Task to complete
Copy exactly, please, the lines of the data from its start through the line containing "#2] | r2SCAN+rVV10".

Dataset records
nickel dioxide [Pnnm, #58] | r2SCAN+U | net moment 0.00 μB per atom
TiIn$_{2}$OBr$_{4}$ [P4mm, #99] | r2SCAN+rVV10 | net moment 0.00 μB per atom
ZnRh2SnO6 [Cm] | r2SCAN+rVV10 | net moment 0.00 μB per atom
HfNiSe$_{4}$ [P-1, #2] | r2SCAN+rVV10 | net moment 0.00 μB per atom
HfAg$_{2}$O$_{3}$ [R-3c, #167] | r²SCAN | net moment 0.00 μB per atom
VRuO$_{4}$ [I4$_{1}$md, #109] | r2SCAN+U | net moment 0.17 μB per atom
Ni$_{3}$Mn$_{2}$Si$_{3}$ [Pnma, #62] | r²SCAN (remark: the magnetic order is undecided) | net moment 0.00 μB per atom
VGaO$_{3}$ [Pna2$_{1}$, #33] | r2SCAN+U | net moment 0.00 μB per atom
BeLiSb [F-43m, #216] | r²SCAN | net moment 0.00 μB per atom
GeV$_{2}$O$_{7}$ [Pnma, #62] | r2SCAN+rVV10 | net moment 0.00 μB per atom
Pt$_{4}$Si [Pmma, #51] | r²SCAN (remark: the magnetic order is undecided) | net moment 0.04 μB per atom
Cs3MnI6 [P21/c] | r2SCAN+U+rVV10 (remark: the magnetic order is undecided) | net moment 0.40 μB per atom
Pt2TiGe [Cmcm] | r²SCAN | net moment 0.00 μB per atom
Mg$_{2}$SrGe [Cmcm, #63] | r²SCAN | net moment 0.00 μB per atom
Ba2LaTi3H3O6 [P4/mmm] | r²SCAN | net moment 0.00 μB per atom
Cr6Ga3CN2 [P63/mcm] | r²SCAN | net moment 0.00 μB per atom
Ni$_{6}$Co$_{2}$YLaB$_{2}$ [P6/mmm, #191] | r²SCAN | net moment 0.00 μB per atom
Ga$_{2}$BiO$_{5}$ [Pmc2$_{1}$, #26] | r2SCAN+rVV10 | net moment 0.00 μB per atom
Mn3AlAs3 [Cm] | r²SCAN (remark: the magnetic order is undecided) | net moment 0.71 μB per atom
Ta$_{9}$Os$_{7}$Cu$_{2}$Li$_{14}$O$_{48}$ [R3, #146] | r2SCAN+U | net moment 0.00 μB per atom
LuBaRbTeO$_{6}$ [F-43m, #216] | r²SCAN | net moment 0.00 μB per atom
cubic double perovskite MoYBa$_{2}$O$_{6}$ | r²SCAN | net moment 0.10 μB per atom
Ba6Ca3SiSb2N2 [P-3m1] | r2SCAN+rVV10 (remark: the magnetic order is undecided) | net moment 0.07 μB per atom
Co$_{2}$LiO$_{4}$ [Fd-3m, #227] | r²SCAN | net moment 0.14 μB per atom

Task output
nickel dioxide [Pnnm, #58] | r2SCAN+U | net moment 0.00 μB per atom
TiIn$_{2}$OBr$_{4}$ [P4mm, #99] | r2SCAN+rVV10 | net moment 0.00 μB per atom
ZnRh2SnO6 [Cm] | r2SCAN+rVV10 | net moment 0.00 μB per atom
HfNiSe$_{4}$ [P-1, #2] | r2SCAN+rVV10 | net moment 0.00 μB per atom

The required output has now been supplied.